Exercise objective:
Go through the data below and copy each line that includes "possibly".

Data for review:
Segment Open

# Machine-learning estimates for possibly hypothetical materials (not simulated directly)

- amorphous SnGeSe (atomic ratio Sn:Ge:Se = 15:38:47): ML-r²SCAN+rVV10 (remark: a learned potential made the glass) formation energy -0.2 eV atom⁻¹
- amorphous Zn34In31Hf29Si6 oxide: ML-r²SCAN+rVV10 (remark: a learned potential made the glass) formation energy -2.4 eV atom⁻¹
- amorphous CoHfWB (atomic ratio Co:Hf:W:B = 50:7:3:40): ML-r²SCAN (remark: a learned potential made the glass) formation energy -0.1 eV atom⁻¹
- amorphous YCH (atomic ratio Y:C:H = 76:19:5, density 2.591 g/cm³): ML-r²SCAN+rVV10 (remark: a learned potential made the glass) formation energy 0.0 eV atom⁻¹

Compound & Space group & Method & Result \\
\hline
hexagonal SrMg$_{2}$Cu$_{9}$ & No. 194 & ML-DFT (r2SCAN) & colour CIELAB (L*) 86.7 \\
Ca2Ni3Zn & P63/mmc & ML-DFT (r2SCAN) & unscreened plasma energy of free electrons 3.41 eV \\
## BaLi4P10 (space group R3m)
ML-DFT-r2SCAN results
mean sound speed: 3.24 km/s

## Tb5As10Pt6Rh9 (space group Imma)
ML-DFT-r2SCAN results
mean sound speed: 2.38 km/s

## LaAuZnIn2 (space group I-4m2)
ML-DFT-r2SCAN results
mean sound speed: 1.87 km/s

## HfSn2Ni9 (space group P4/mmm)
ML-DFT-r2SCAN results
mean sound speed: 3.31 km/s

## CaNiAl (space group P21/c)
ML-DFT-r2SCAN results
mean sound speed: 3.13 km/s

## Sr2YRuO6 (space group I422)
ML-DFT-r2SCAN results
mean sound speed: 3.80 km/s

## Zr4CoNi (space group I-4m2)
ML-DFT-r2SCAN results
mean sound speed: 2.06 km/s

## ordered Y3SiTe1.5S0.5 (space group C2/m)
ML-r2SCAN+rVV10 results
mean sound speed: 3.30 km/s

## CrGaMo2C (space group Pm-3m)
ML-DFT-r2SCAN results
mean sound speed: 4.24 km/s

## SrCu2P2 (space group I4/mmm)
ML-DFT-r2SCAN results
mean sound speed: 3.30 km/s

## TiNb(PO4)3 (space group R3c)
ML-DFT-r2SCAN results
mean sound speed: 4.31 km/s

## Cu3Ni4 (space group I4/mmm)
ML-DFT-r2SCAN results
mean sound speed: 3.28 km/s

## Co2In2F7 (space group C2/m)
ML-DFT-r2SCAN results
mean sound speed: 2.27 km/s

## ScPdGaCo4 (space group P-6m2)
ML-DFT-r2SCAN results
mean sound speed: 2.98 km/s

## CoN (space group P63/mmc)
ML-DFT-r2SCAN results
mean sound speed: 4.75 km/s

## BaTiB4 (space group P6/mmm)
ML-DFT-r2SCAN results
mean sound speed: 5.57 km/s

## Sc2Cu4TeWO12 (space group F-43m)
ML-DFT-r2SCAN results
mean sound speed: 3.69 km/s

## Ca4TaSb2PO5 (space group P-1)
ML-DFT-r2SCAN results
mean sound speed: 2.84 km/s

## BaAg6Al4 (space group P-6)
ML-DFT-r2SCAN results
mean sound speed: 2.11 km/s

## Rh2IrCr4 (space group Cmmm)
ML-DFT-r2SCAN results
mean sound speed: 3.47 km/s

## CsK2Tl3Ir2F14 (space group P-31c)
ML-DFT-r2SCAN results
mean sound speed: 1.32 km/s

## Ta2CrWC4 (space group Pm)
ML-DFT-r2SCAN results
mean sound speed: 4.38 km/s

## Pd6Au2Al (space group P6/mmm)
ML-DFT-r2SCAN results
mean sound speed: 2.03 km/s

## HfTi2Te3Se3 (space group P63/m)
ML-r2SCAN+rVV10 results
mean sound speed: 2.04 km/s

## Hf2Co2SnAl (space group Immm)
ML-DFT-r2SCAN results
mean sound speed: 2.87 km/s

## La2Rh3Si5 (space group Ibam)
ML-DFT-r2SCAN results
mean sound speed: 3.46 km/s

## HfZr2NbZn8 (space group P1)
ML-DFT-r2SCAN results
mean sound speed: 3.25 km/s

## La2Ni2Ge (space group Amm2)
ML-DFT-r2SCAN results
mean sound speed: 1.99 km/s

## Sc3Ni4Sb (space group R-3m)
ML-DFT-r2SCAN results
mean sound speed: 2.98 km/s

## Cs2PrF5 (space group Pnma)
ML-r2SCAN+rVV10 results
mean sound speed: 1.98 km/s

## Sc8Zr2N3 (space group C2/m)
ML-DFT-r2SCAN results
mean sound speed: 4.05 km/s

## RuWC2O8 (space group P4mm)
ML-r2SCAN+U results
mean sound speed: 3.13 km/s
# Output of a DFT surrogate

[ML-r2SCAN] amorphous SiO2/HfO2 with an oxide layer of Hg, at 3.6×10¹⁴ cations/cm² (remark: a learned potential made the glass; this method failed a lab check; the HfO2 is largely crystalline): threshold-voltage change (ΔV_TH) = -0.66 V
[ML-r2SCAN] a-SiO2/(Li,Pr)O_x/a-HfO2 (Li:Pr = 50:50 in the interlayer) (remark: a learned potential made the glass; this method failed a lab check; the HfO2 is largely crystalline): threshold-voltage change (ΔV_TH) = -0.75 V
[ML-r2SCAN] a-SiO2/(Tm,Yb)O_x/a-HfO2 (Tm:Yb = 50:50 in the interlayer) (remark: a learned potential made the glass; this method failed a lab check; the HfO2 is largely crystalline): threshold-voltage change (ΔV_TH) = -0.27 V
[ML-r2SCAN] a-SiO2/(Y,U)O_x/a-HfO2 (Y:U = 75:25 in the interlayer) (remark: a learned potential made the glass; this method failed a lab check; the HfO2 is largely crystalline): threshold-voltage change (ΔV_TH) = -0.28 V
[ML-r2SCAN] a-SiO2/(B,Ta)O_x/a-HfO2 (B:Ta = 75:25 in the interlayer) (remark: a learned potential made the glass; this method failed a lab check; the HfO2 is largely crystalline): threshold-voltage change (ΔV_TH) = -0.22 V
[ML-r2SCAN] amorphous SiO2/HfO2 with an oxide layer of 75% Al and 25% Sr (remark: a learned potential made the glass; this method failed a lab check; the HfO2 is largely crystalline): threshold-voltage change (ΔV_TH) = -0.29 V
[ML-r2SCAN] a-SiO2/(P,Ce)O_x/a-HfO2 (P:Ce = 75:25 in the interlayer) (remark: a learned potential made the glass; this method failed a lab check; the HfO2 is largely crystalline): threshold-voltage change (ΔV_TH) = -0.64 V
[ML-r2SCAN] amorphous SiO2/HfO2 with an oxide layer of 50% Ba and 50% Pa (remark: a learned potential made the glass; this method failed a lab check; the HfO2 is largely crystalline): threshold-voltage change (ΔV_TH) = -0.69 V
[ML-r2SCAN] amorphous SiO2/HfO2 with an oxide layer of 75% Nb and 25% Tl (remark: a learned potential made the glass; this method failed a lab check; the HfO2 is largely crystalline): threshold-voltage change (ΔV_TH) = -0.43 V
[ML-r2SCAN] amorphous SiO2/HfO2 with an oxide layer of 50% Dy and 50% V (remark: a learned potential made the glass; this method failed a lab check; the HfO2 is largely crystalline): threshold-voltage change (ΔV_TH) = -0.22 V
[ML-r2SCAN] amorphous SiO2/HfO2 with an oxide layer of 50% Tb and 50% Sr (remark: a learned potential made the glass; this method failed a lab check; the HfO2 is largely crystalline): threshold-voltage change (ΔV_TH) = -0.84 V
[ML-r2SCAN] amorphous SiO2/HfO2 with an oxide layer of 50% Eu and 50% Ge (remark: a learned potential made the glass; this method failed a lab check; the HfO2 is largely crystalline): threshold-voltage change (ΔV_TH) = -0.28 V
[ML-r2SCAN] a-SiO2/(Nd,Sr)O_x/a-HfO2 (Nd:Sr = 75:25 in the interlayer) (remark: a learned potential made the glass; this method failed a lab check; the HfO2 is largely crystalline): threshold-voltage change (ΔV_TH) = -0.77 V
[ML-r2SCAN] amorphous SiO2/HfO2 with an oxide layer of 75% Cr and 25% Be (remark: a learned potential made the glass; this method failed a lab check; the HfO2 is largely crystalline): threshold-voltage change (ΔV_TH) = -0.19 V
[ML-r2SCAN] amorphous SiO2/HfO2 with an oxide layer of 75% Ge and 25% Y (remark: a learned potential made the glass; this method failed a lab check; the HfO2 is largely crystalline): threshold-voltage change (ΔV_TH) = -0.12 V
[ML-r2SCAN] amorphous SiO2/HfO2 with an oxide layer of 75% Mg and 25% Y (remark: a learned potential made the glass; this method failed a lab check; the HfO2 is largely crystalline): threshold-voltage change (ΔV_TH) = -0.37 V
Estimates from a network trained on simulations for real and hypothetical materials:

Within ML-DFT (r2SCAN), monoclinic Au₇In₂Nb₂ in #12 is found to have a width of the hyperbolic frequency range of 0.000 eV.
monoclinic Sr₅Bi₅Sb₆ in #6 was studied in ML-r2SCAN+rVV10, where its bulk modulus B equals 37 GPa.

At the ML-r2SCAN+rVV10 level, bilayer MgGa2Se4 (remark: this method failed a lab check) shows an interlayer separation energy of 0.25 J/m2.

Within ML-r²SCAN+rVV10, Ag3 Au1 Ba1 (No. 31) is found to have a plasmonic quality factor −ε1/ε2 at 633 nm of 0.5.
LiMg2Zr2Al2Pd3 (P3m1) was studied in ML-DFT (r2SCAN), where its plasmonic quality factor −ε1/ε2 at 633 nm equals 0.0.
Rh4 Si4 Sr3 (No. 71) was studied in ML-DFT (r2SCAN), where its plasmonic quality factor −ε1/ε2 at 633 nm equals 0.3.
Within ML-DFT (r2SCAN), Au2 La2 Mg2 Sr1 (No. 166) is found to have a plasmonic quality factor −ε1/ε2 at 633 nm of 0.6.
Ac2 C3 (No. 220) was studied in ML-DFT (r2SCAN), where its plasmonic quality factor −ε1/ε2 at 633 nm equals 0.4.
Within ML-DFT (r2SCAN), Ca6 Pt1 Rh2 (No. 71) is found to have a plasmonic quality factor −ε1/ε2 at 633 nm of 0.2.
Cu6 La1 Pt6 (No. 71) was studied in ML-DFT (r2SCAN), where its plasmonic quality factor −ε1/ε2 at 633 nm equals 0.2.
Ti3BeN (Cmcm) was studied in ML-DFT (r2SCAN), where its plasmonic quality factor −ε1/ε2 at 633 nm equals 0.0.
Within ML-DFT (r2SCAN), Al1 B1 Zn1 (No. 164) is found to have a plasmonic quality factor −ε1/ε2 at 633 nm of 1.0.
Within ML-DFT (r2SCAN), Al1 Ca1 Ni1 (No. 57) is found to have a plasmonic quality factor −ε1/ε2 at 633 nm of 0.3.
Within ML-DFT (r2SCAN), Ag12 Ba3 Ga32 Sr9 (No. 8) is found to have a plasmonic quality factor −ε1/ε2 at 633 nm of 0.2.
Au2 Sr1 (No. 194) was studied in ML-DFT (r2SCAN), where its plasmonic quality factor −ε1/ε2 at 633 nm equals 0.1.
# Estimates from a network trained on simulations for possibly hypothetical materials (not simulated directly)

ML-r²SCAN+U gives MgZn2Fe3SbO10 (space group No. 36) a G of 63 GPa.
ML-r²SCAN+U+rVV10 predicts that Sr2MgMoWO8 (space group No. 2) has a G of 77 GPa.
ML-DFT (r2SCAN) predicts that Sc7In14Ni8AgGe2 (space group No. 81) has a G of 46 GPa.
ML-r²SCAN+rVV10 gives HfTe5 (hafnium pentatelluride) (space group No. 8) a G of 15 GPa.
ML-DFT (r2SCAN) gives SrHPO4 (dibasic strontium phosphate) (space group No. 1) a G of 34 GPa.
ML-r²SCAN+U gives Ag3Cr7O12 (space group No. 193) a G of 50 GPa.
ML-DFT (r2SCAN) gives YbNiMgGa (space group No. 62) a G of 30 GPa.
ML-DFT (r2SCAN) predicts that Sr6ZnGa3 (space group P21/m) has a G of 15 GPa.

Segment Closed

Task output:
# Machine-learning estimates for possibly hypothetical materials (not simulated directly)
# Estimates from a network trained on simulations for possibly hypothetical materials (not simulated directly)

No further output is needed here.